§ **WORK TO BE COMPLETED**: Which lines in the data below contain the word "constant"? Pull each of them out.
━━ SUPPLIED RECORDS
- tetragonal Ni2CoSc3 (No. 123): r2SCAN meta-GGA mean net atomic charge of Sc from Bader analysis 1.47 e, mean net atomic charge of Co from Bader analysis -1.45 e, mean net atomic charge of Ni from Bader analysis -1.47 e
- tetragonal Co2UGe2 (No. 139): r2SCAN meta-GGA mean net atomic charge of U from Bader analysis 1.57 e, mean net atomic charge of Co from Bader analysis -0.29 e, mean net atomic charge of Ge from Bader analysis -0.50 e
- hexagonal In4Rh2Sc3 (No. 174): r2SCAN meta-GGA mean net atomic charge of Sc from Bader analysis 1.52 e, mean net atomic charge of Rh from Bader analysis -1.52 e, mean net atomic charge of In from Bader analysis -0.38 e
- orthorhombic CuPt2Ca2 (No. 71): r2SCAN meta-GGA mean net atomic charge of Ca from Bader analysis 1.38 e, mean net atomic charge of Pt from Bader analysis -1.31 e, mean net atomic charge of Cu from Bader analysis -0.14 e
- monoclinic Sc5Y (No. 8): r2SCAN meta-GGA mean net atomic charge of Sc from Bader analysis 0.06 e
- chalcopyrite GaAgSe2 (No. 122): r2SCAN meta-GGA mean net atomic charge of Ag from Bader analysis 0.35 e, mean net atomic charge of Ga from Bader analysis 1.09 e, mean net atomic charge of Se from Bader analysis -0.72 e
- rhombohedral VTiS3 (No. 148): r2SCAN meta-GGA mean net atomic charge of Ti from Bader analysis 1.81 e, mean net atomic charge of V from Bader analysis 1.42 e, mean net atomic charge of S from Bader analysis -1.08 e
- orthorhombic SnPaLiSe4 (No. 74): r2SCAN+rVV10 mean net atomic charge of Li from Bader analysis 0.90 e, mean net atomic charge of Pa from Bader analysis 2.15 e, mean net atomic charge of Sn from Bader analysis 0.99 e, mean net atomic charge of Se from Bader analysis -1.01 e
- CaMgIn2 (Fm-3m): r2SCAN meta-GGA mean net atomic charge of Ca from Bader analysis 1.28 e, mean net atomic charge of Mg from Bader analysis 1.42 e, mean net atomic charge of In from Bader analysis -1.35 e
- CaMnBi2 (P4/nmm): r2SCAN+rVV10 mean net atomic charge of Ca from Bader analysis 1.39 e, mean net atomic charge of Mn from Bader analysis 0.53 e, mean net atomic charge of Bi from Bader analysis -0.96 e
- orthorhombic RhLa2Ge (No. 38): r2SCAN meta-GGA mean net atomic charge of La from Bader analysis 1.30 e, mean net atomic charge of Rh from Bader analysis -1.34 e, mean net atomic charge of Ge from Bader analysis -1.27 e
- cubic Ga7Cu3 (No. 229): r2SCAN meta-GGA mean net atomic charge of Cu from Bader analysis -0.42 e, mean net atomic charge of Ga from Bader analysis 0.18 e
- orthorhombic TiBaS3 (No. 36): r2SCAN meta-GGA mean net atomic charge of Ba from Bader analysis 1.57 e, mean net atomic charge of Ti from Bader analysis 1.82 e, mean net atomic charge of S from Bader analysis -1.13 e
- SrSnAs (P4/nmm): r2SCAN+rVV10 mean net atomic charge of Sr from Bader analysis 1.43 e, mean net atomic charge of Sn from Bader analysis 0.02 e, mean net atomic charge of As from Bader analysis -1.46 e
- C14H9LaN2O10 (P-1): r2SCAN+rVV10 mean net atomic charge of N from Bader analysis -1.31 e, mean net atomic charge of H from Bader analysis 0.42 e, mean net atomic charge of La from Bader analysis 2.32 e, mean net atomic charge of C from Bader analysis 0.65 e, mean net atomic charge of O from Bader analysis -1.26 e
- tetragonal SnRh4FeMg2 (No. 123): r2SCAN meta-GGA mean net atomic charge of Mg from Bader analysis 1.60 e, mean net atomic charge of Fe from Bader analysis 0.64 e, mean net atomic charge of Rh from Bader analysis -1.09 e, mean net atomic charge of Sn from Bader analysis 0.52 e
- hexagonal In3Cu2Sr (No. 191): r2SCAN meta-GGA mean net atomic charge of Sr from Bader analysis 1.37 e, mean net atomic charge of Cu from Bader analysis -0.37 e, mean net atomic charge of In from Bader analysis -0.21 e
- La3Ge3Br2 (C2/m): r2SCAN+rVV10 mean net atomic charge of La from Bader analysis 1.54 e, mean net atomic charge of Ge from Bader analysis -1.03 e, mean net atomic charge of Br from Bader analysis -0.76 e
- cubic InZnPdNi (No. 216): r2SCAN meta-GGA mean net atomic charge of Ni from Bader analysis -0.23 e, mean net atomic charge of Pd from Bader analysis -0.66 e, mean net atomic charge of Zn from Bader analysis 0.34 e, mean net atomic charge of In from Bader analysis 0.55 e
- Na4Pb (I4/m): r2SCAN meta-GGA mean net atomic charge of Na from Bader analysis 0.70 e, mean net atomic charge of Pb from Bader analysis -2.81 e
- tetragonal Fe3Zr2Hf (No. 123): r2SCAN meta-GGA mean net atomic charge of Hf from Bader analysis 1.24 e, mean net atomic charge of Zr from Bader analysis 1.24 e, mean net atomic charge of Fe from Bader analysis -1.24 e
- K5Tl3O (Cmcm): r2SCAN meta-GGA mean net atomic charge of K from Bader analysis 0.73 e, mean net atomic charge of Tl from Bader analysis -0.70 e, mean net atomic charge of O from Bader analysis -1.53 e
- KNa4BiO5 (C2/m): r2SCAN meta-GGA mean net atomic charge of K from Bader analysis 0.81 e, mean net atomic charge of Na from Bader analysis 0.86 e, mean net atomic charge of Bi from Bader analysis 2.45 e, mean net atomic charge of O from Bader analysis -1.34 e
- orthorhombic GaSr2GeSe5 (No. 36): r2SCAN+rVV10 mean net atomic charge of Sr from Bader analysis 1.51 e, mean net atomic charge of Ga from Bader analysis 1.05 e, mean net atomic charge of Ge from Bader analysis 0.84 e, mean net atomic charge of Se from Bader analysis -0.98 e
- orthorhombic AlRuLa (No. 62): r2SCAN meta-GGA mean net atomic charge of La from Bader analysis 1.23 e, mean net atomic charge of Ru from Bader analysis -2.26 e, mean net atomic charge of Al from Bader analysis 1.03 e
- tetragonal Ta2AgLaO7 (No. 119): r2SCAN meta-GGA mean net atomic charge of Ag from Bader analysis 0.73 e, mean net atomic charge of La from Bader analysis 2.20 e, mean net atomic charge of Ta from Bader analysis 2.98 e, mean net atomic charge of O from Bader analysis -1.27 e
- monoclinic TiCe2LiO6 (No. 14): r2SCAN+U mean net atomic charge of Li from Bader analysis 0.90 e, mean net atomic charge of Ce from Bader analysis 2.31 e, mean net atomic charge of Ti from Bader analysis 2.33 e, mean net atomic charge of O from Bader analysis -1.31 e
- hexagonal IrRhTa (No. 194): r2SCAN meta-GGA mean net atomic charge of Ta from Bader analysis 1.66 e, mean net atomic charge of Rh from Bader analysis -0.78 e, mean net atomic charge of Ir from Bader analysis -0.88 e
- orthorhombic Y3Si2 (No. 71): r2SCAN meta-GGA mean net atomic charge of Y from Bader analysis 1.30 e, mean net atomic charge of Si from Bader analysis -1.95 e
- YCu2Al9 (I41/amd): r2SCAN meta-GGA mean net atomic charge of Y from Bader analysis 1.60 e, mean net atomic charge of Cu from Bader analysis -1.96 e, mean net atomic charge of Al from Bader analysis 0.26 e
- tetragonal PdNiCaP2 (No. 119): r2SCAN meta-GGA mean net atomic charge of Ca from Bader analysis 1.40 e, mean net atomic charge of Ni from Bader analysis 0.09 e, mean net atomic charge of Pd from Bader analysis -0.33 e, mean net atomic charge of P from Bader analysis -0.58 e
- Nb2V3Si (P63/mmc): r2SCAN meta-GGA mean net atomic charge of Nb from Bader analysis 0.52 e, mean net atomic charge of V from Bader analysis 0.11 e, mean net atomic charge of Si from Bader analysis -1.38 e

Simulation summary

HfNiBC in P4/nmm, tetragonal
functional: r2SCAN meta-GGA
number of electrons in occupied 2p states per C atom: 3.4
centroid of the occupied C 2p PDOS (E$_F$ = 0): -4.50 eV

LaBi$_3$Cr$_4$O$_{12}$ in Pm, monoclinic
functional: r2SCAN+U
number of electrons in occupied 6p states per Bi atom: 1.3
centre of gravity of the occupied Bi 6p states with respect to the top of the valence band: -4.54 eV
number of electrons in occupied 3d states per Cr atom: 4.1
centre of gravity of the occupied Cr 3d states with respect to the top of the valence band: -2.50 eV
number of electrons in occupied 2p states per O atom: 5.0
centre of gravity of the occupied O 2p states with respect to the top of the valence band: -3.45 eV

Ag2MnGaS4 in I-4
functional: r2SCAN meta-GGA
number of electrons in occupied 4d states per Ag atom: 9.8
centroid of the occupied Ag 4d PDOS (E$_F$ = 0): -3.39 eV
number of electrons in occupied 3d states per Mn atom: 5.3
centroid of the occupied Mn 3d PDOS (E$_F$ = 0): -2.85 eV
number of electrons in occupied 4s states per Ga atom: 1.0
centroid of the occupied Ga 4s PDOS (E$_F$ = 0): -8.43 eV

Ba$_3$La$_2$PuTe$_6$ in C2/m, monoclinic
functional: r2SCAN+rVV10
number of electrons in occupied 5p states per Ba atom: 6.0
centroid of the occupied Ba 5p PDOS (E$_F$ = 0): -14.58 eV
number of electrons in occupied 5d states per La atom: 2.1
number of electrons in occupied 4f states per La atom: 0.2
centroid of the occupied La 4f PDOS (E$_F$ = 0): -2.52 eV
number of electrons in occupied 6d states per Pu atom: 2.0

TaNi3 in Pmmn
functional: r2SCAN meta-GGA
number of electrons in occupied 5d states per Ta atom: 4.1
centroid of the occupied Ta 5d PDOS (E$_F$ = 0): -3.33 eV
number of electrons in occupied 3d states per Ni atom: 8.8
centroid of the occupied Ni 3d PDOS (E$_F$ = 0): -2.27 eV

Li6WP4 in P63mc
functional: r2SCAN meta-GGA
number of electrons in occupied 5d states per W atom: 5.0
centre of gravity of the occupied W 5d states with respect to the top of the valence band: -2.92 eV
number of electrons in occupied 3p states per P atom: 4.3
centre of gravity of the occupied P 3p states with respect to the top of the valence band: -2.02 eV

CuAu-ordered Ga$_2$AsP in P$\bar{4}$m2, tetragonal
functional: r2SCAN meta-GGA
number of electrons in occupied 4s states per Ga atom: 1.0
centre of gravity of the occupied Ga 4s states with respect to the top of the valence band: -7.13 eV
number of electrons in occupied 4p states per Ga atom: 1.9
number of electrons in occupied 4s states per As atom: 1.4
centre of gravity of the occupied As 4s states with respect to the top of the valence band: -10.95 eV
number of electrons in occupied 4p states per As atom: 3.6

Y2Ni3RhGa4 in P-4m2
functional: r2SCAN meta-GGA
number of electrons in occupied 4d states per Y atom: 2.0
centroid of the occupied Y 4d PDOS (E$_F$ = 0): -2.60 eV
number of electrons in occupied 3d states per Ni atom: 8.9
centroid of the occupied Ni 3d PDOS (E$_F$ = 0): -1.91 eV
number of electrons in occupied 4d states per Rh atom: 8.4
centroid of the occupied Rh 4d PDOS (E$_F$ = 0): -2.69 eV

HfAu$_4$Ga in Cmmm, orthorhombic
functional: r2SCAN meta-GGA
number of electrons in occupied 4p states per Ga atom: 2.5
centroid of the occupied Ga 4p PDOS (E$_F$ = 0): -4.57 eV

KNa$_3$MoO$_5$ in C2/m, monoclinic
functional: r2SCAN meta-GGA
number of electrons in occupied 3p states per K atom: 6.0
centre of gravity of the occupied K 3p states with respect to the top of the valence band: -11.88 eV
number of electrons in occupied 4d states per Mo atom: 3.4
centre of gravity of the occupied Mo 4d states with respect to the top of the valence band: -3.82 eV
number of electrons in occupied 2p states per O atom: 5.0
centre of gravity of the occupied O 2p states with respect to the top of the valence band: -1.76 eV

SrY$_4$S$_6$ in Cmcm, orthorhombic
functional: r2SCAN meta-GGA
number of electrons in occupied 4d states per Y atom: 2.0
number of electrons in occupied 3p states per S atom: 4.8
centroid of the occupied S 3p PDOS (E$_F$ = 0): -4.56 eV

RaPb2S3 in Immm
functional: r2SCAN+rVV10
number of electrons in occupied 6s states per Pb atom: 2.0
centre of gravity of the occupied Pb 6s states with respect to the top of the valence band: -6.99 eV
number of electrons in occupied 6p states per Pb atom: 1.6
number of electrons in occupied 3p states per S atom: 4.9
centre of gravity of the occupied S 3p states with respect to the top of the valence band: -1.84 eV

[DFT (r2SCAN)] ScV2Ru3 in P4/mmm: stiffness coefficient c11 = 384 GPa, stiffness coefficient c12 = 134 GPa, stiffness coefficient c13 = 136 GPa, stiffness coefficient c33 = 338 GPa, stiffness coefficient c44 = 93.0 GPa, stiffness coefficient c66 = 82.2 GPa
[DFT (r2SCAN)] La5Cu4Zn in P4/mmm: stiffness coefficient c11 = 83.0 GPa, stiffness coefficient c12 = 40.6 GPa, stiffness coefficient c13 = 42.0 GPa, stiffness coefficient c33 = 81.3 GPa, stiffness coefficient c44 = 23.2 GPa, stiffness coefficient c66 = 25.0 GPa
[r2SCAN+U+rVV10 shifted to the HSE06 gap] Tl2Mn(SO4)2·6H2O in P21/c: n∞ = 1.65, optical dielectric constant = 2.71, real refractive index (589 nm) = 1.67, long-wavelength refractive-index anisotropy = 0.012, double refraction for 589 nm light = 0.012, νd = 49 [experiment: refractive index = 1.6047 (schönite type, single crystal, at 656.3 nm, greatest principal value, 298 K, prism method), size of the birefringence = 0.0223 (monoclinic Tutton's salt, single crystal, at 589 nm)]
[DFT (r2SCAN)] Sr2Pt4Ge3Bi in P-4m2: electronic density of states at the Fermi level N(EF) = 0.45 per eV per atom
[DFT (r2SCAN)] Ca3PtAu2 in Cmmm: bulk elastic modulus = 61 GPa
[r2SCAN+rVV10] C11H11ClN2O2S in P-1: me* = 8.20 mₑ
[r2SCAN+SOC] C6H24Cl6N3Sb in P-1: valence-band spin splitting = 0.00 meV, spin-splitting parameter α of the valence band = 0.00 eV Å, spin splitting of the conduction band = 0.00 meV, conduction-band spin-splitting constant α = 0.00 eV Å
[DFT (r2SCAN)] Zr2NbPt in Ama2: stiffness coefficient c44 = 97.0 GPa, stiffness coefficient c55 = 51.2 GPa, stiffness coefficient c66 = 51.4 GPa
[DFT (r2SCAN)] Sc4AlC2Bi in P-6m2: dip position in the reflection spectrum = 410 nm, reflectance at the dip minimum = 36 %
[r2SCAN+rVV10] La6Sb5P in C2/m: stiffness coefficient c44 = 49.5 GPa, stiffness coefficient c55 = 49.8 GPa, stiffness coefficient c66 = 36.3 GPa, stiffness coefficient c15 = -18.7 GPa, stiffness coefficient c25 = 18.8 GPa, stiffness coefficient c35 = 0.1 GPa
[r2SCAN+rVV10] C16H13BN2 in P21: C 2p orbital occupancy per atom = 2.8, occupied C 2p band center relative to the valence band maximum = -5.60 eV, H 1s orbital occupancy per atom = 0.7, occupied H 1s band center relative to the valence band maximum = -6.91 eV, B 2p orbital occupancy per atom = 1.6, occupied B 2p band center relative to the valence band maximum = -5.78 eV
[DFT (r2SCAN)] YPt7Sn2P2 in I4/mmm: bulk elastic modulus = 147 GPa
[DFT (r2SCAN)] Cu2Ge3O8 in C2/m: b-axis electron effective mass = 31 mₑ, electron effective mass at 28° from the normal to the bc plane = 33 mₑ
[DFT (r2SCAN)] BaAu2Zn5 in Immm: Ba 5p orbital occupancy per atom = 6.0, centre of gravity of the occupied Ba 5p states with respect to the Fermi energy = -13.43 eV, Au 5d orbital occupancy per atom = 9.8, centre of gravity of the occupied Au 5d states with respect to the Fermi energy = -4.95 eV, Zn 3d orbital occupancy per atom = 10, centre of gravity of the occupied Zn 3d states with respect to the Fermi energy = -7.43 eV
[DFT (r2SCAN)] MgCoRhGa in F-43m: CIE 1976 lightness = 83, color coordinate a* = -1, b* value = 8, C* (CIELAB color) = 8
[r2SCAN+rVV10] Mn3CrS8 in R-3m: ΔHf = -0.8 eV atom⁻¹
[DFT (r2SCAN)] Zr2CoAl3 in P63/mmc: real dielectric function ε1(633 nm) = 5.4, Im(ε) at 633 nm = 22
[r2SCAN+U+rVV10] MnH10As4O16 in P-1: ΔHf = -1.3 eV atom⁻¹
[r2SCAN+rVV10] BaSrMnTe3 in Pnma: ΔHf = -1.6 eV atom⁻¹
[r2SCAN+rVV10] CsNaTcCl6 in P-31c: hole effective mass in the ab plane = 6.1 mₑ, effective mass of holes in the c direction = 24 mₑ
[DFT (r2SCAN)] beta-silver metavanadate in Cm: stiffness coefficient c11 = 86.9 GPa, stiffness coefficient c12 = 74.6 GPa, stiffness coefficient c13 = 61.4 GPa, stiffness coefficient c22 = 244 GPa, stiffness coefficient c23 = 96.8 GPa, stiffness coefficient c33 = 111 GPa
[r2SCAN+U] FrZnNiF6 in Imma: Vzz(Ni) = -13.8 ×10²¹ V/m², electric field gradient asymmetry η at the nickel nucleus = 0.01, Ni quadrupolar coupling magnitude = 54.0 MHz, highest-frequency Ni NQR line = 27.0 MHz
[DFT (r2SCAN)] Ir3Zn in Imm2: bulk resistivity times mean free path along the axis where the product is largest = 20.7 ×10⁻¹⁶ Ω m²
[DFT (r2SCAN)] KMg3AlSi3O10(OH)2 in P1: me* = 0.56 mₑ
━━━━
§ **EXPECTED ANSWER**:
[r2SCAN+U+rVV10 shifted to the HSE06 gap] Tl2Mn(SO4)2·6H2O in P21/c: n∞ = 1.65, optical dielectric constant = 2.71, real refractive index (589 nm) = 1.67, long-wavelength refractive-index anisotropy = 0.012, double refraction for 589 nm light = 0.012, νd = 49 [experiment: refractive index = 1.6047 (schönite type, single crystal, at 656.3 nm, greatest principal value, 298 K, prism method), size of the birefringence = 0.0223 (monoclinic Tutton's salt, single crystal, at 589 nm)]
[r2SCAN+SOC] C6H24Cl6N3Sb in P-1: valence-band spin splitting = 0.00 meV, spin-splitting parameter α of the valence band = 0.00 eV Å, spin splitting of the conduction band = 0.00 meV, conduction-band spin-splitting constant α = 0.00 eV Å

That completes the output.